**EXERCISE AIM**
Reproduce exactly, and only, the lines running from the start of the entries below to the line containing "4. trigonal MoGa2Te4".

Records from a collection:
Mg2Zn2TeSe3 (C2), Te on Se's site, in the growth that favours it most / ML-r2SCAN+rVV10 with HSE06 band edges (remark: further charges may be stable) / formation energy with Fermi level at valence band top (charge 0): 0.06 eV
WZr2Ir (P4/mmm) / ML-r2SCAN / cohesive energy: 7.07 eV/atom
Mg4GeTe5 (R-3m) / ML-r2SCAN+rVV10 shifted to the HSE06 gap / estimated onset above band gap: 1.233 eV
LaMg8Rh4 (I4/mmm) / ML-r2SCAN / unscreened plasma energy of free electrons: 3.67 eV
Ca16OsW15N48 (P1) / ML-r2SCAN / magnetisation: 0.015 T
Ga4TbN3 (P63/mmc) / ML-r2SCAN+rVV10 / states at Fermi level: 0.112 per eV per atom
Cs3CuCl5 (I422) / ML-r2SCAN+U+rVV10 / largest spin moment within a sphere: 0.74 μB
Na3SiTe3 (P21/c) / ML-r2SCAN / cohesive energy: 2.91 eV/atom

Values estimated by a neural network for possibly hypothetical materials (not calculations)

LaFe2Au4 [I4/mmm]
functional: ML-DFT-r2SCAN
N(EF) with SOC: 0.578 per eV per atom

Ca3Fe2In [Immm]
functional: ML-DFT-r2SCAN
N(EF) with SOC: 0.616 per eV per atom

Hf2GaCoNi2Rh2 [P1]
functional: ML-DFT-r2SCAN
N(EF) with SOC: 0.324 per eV per atom

Co2ZnC [R3m]
functional: ML-DFT-r2SCAN
N(EF) with SOC: 0.456 per eV per atom

CaY2In3Pd6 [R3m]
functional: ML-DFT-r2SCAN
N(EF) with SOC: 0.517 per eV per atom

LuK2 [Cmce]
functional: ML-r²SCAN+rVV10
N(EF) with SOC: 0.85 per eV per atom

AgAu5Se3 [P-4m2]
functional: ML-r²SCAN+rVV10
N(EF) with SOC: 0.078 per eV per atom

CuAu2GeS4 [I-4]
functional: ML-DFT-r2SCAN
N(EF) with SOC: 0.69 per eV per atom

1. NiBr2 in bilayer form: ML-r²SCAN+rVV10 (remark: this method failed a lab check) ideal work of separation 0.220 J m-2
2. amorphous Nb53Hf47 oxide: ML-r²SCAN+rVV10 (remark: a learned potential made the glass) Young's modulus E 99 GPa
3. tetragonal Ba2Ca4Bi3F2 (I4/mmm, tetragonal): ML-r²SCAN+rVV10 free-carrier plasma frequency 1.64 eV
4. trigonal MoGa2Te4 (P3m1, trigonal): ML-r²SCAN+rVV10 ΔE_f -0.31 eV/atom
5. orthorhombic La3AlO6 (Cmc21, orthorhombic), substitutional Si on the Al site (Si_Al): ML-r²SCAN with HSE06 band edges (remark: further charges may be stable) trap level E_t − E_v (0/-1) 5.23 eV
6. hexagonal germanium (P63/mmc, hexagonal), Si in dilute solid solution: ML-DFT (r2SCAN) heat of solution ΔH_sol from the pure element 0.30 eV
7. BAs (110) [F-43m]/SrAl4O7 (001) [C2/c]: ML-r²SCAN+rVV10 with HSE06 band edges barrier height for holes going from BAs to SrAl4O7 3.41 eV
8. β-AlIn0.5Ga0.5O3/β-AlGaO3 on β-In0.25Ga1.75O3(010): an ML model of a dielectric-dependent hybrid + spin-orbit coupling (remark: this method failed a lab check) barrier height for electrons going from β-AlIn0.5Ga0.5O3 to β-AlGaO3 0.91 eV
9. rhombohedral RbNdS2 (R-3m, rhombohedral): ML-r²SCAN+rVV10 G 27.0 GPa
10. trigonal YInAs2 (P3m1, trigonal): ML-r²SCAN and r²SCAN+rVV10 static k value 19.5
11. monoclinic SrV2Se4 (Pm, monoclinic), (210)-oriented surface, from the bulk band edges: ML-r²SCAN+rVV10 ionization potential (IP) 4.66 eV
12. monoclinic Cs3Re2Bi7O15 (Cc, monoclinic), (010)-oriented surface: ML-DFT (r2SCAN) surface energy γ 0.28 J m-2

**REPLY**
Mg2Zn2TeSe3 (C2), Te on Se's site, in the growth that favours it most / ML-r2SCAN+rVV10 with HSE06 band edges (remark: further charges may be stable) / formation energy with Fermi level at valence band top (charge 0): 0.06 eV
WZr2Ir (P4/mmm) / ML-r2SCAN / cohesive energy: 7.07 eV/atom
Mg4GeTe5 (R-3m) / ML-r2SCAN+rVV10 shifted to the HSE06 gap / estimated onset above band gap: 1.233 eV
LaMg8Rh4 (I4/mmm) / ML-r2SCAN / unscreened plasma energy of free electrons: 3.67 eV
Ca16OsW15N48 (P1) / ML-r2SCAN / magnetisation: 0.015 T
Ga4TbN3 (P63/mmc) / ML-r2SCAN+rVV10 / states at Fermi level: 0.112 per eV per atom
Cs3CuCl5 (I422) / ML-r2SCAN+U+rVV10 / largest spin moment within a sphere: 0.74 μB
Na3SiTe3 (P21/c) / ML-r2SCAN / cohesive energy: 2.91 eV/atom

Values estimated by a neural network for possibly hypothetical materials (not calculations)

LaFe2Au4 [I4/mmm]
functional: ML-DFT-r2SCAN
N(EF) with SOC: 0.578 per eV per atom

Ca3Fe2In [Immm]
functional: ML-DFT-r2SCAN
N(EF) with SOC: 0.616 per eV per atom

Hf2GaCoNi2Rh2 [P1]
functional: ML-DFT-r2SCAN
N(EF) with SOC: 0.324 per eV per atom

Co2ZnC [R3m]
functional: ML-DFT-r2SCAN
N(EF) with SOC: 0.456 per eV per atom

CaY2In3Pd6 [R3m]
functional: ML-DFT-r2SCAN
N(EF) with SOC: 0.517 per eV per atom

LuK2 [Cmce]
functional: ML-r²SCAN+rVV10
N(EF) with SOC: 0.85 per eV per atom

AgAu5Se3 [P-4m2]
functional: ML-r²SCAN+rVV10
N(EF) with SOC: 0.078 per eV per atom

CuAu2GeS4 [I-4]
functional: ML-DFT-r2SCAN
N(EF) with SOC: 0.69 per eV per atom

1. NiBr2 in bilayer form: ML-r²SCAN+rVV10 (remark: this method failed a lab check) ideal work of separation 0.220 J m-2
2. amorphous Nb53Hf47 oxide: ML-r²SCAN+rVV10 (remark: a learned potential made the glass) Young's modulus E 99 GPa
3. tetragonal Ba2Ca4Bi3F2 (I4/mmm, tetragonal): ML-r²SCAN+rVV10 free-carrier plasma frequency 1.64 eV
4. trigonal MoGa2Te4 (P3m1, trigonal): ML-r²SCAN+rVV10 ΔE_f -0.31 eV/atom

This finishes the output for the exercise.